WHAT THE EXERCISE ASKS = Find the string "restricted" in the data, and copy out each line that has it.

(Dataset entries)
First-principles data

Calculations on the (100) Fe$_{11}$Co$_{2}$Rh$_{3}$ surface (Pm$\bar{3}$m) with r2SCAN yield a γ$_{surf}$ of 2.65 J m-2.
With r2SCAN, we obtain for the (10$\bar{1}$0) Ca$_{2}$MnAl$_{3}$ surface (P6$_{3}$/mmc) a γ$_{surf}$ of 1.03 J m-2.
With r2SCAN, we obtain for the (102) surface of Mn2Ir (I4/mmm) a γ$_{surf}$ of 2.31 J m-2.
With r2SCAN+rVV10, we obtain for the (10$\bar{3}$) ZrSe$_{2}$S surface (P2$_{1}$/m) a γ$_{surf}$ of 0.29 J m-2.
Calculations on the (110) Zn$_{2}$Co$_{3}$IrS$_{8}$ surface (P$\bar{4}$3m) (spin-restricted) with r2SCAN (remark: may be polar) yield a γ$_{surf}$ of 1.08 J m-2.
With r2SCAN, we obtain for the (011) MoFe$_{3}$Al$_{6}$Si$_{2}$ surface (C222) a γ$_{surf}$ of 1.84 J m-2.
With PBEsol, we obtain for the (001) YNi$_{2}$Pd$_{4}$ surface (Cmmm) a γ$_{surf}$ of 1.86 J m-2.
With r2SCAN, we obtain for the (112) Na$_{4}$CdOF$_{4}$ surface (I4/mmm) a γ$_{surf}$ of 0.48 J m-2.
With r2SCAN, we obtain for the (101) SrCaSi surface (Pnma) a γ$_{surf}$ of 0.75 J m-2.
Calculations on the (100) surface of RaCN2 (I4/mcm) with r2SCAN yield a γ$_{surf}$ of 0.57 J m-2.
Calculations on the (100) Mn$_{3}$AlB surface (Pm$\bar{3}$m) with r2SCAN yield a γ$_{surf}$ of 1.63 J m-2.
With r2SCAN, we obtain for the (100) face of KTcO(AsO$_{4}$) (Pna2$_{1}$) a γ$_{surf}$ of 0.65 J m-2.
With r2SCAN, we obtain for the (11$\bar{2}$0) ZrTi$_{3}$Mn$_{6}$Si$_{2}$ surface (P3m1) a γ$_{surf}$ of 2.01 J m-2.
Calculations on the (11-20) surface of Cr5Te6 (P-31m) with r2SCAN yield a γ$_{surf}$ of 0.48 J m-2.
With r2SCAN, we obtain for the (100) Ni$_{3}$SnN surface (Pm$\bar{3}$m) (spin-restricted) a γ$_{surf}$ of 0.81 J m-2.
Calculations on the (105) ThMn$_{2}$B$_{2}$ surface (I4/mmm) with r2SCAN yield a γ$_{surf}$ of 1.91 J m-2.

EXERCISE OUTPUT =
Calculations on the (110) Zn$_{2}$Co$_{3}$IrS$_{8}$ surface (P$\bar{4}$3m) (spin-restricted) with r2SCAN (remark: may be polar) yield a γ$_{surf}$ of 1.08 J m-2.
With r2SCAN, we obtain for the (100) Ni$_{3}$SnN surface (Pm$\bar{3}$m) (spin-restricted) a γ$_{surf}$ of 0.81 J m-2.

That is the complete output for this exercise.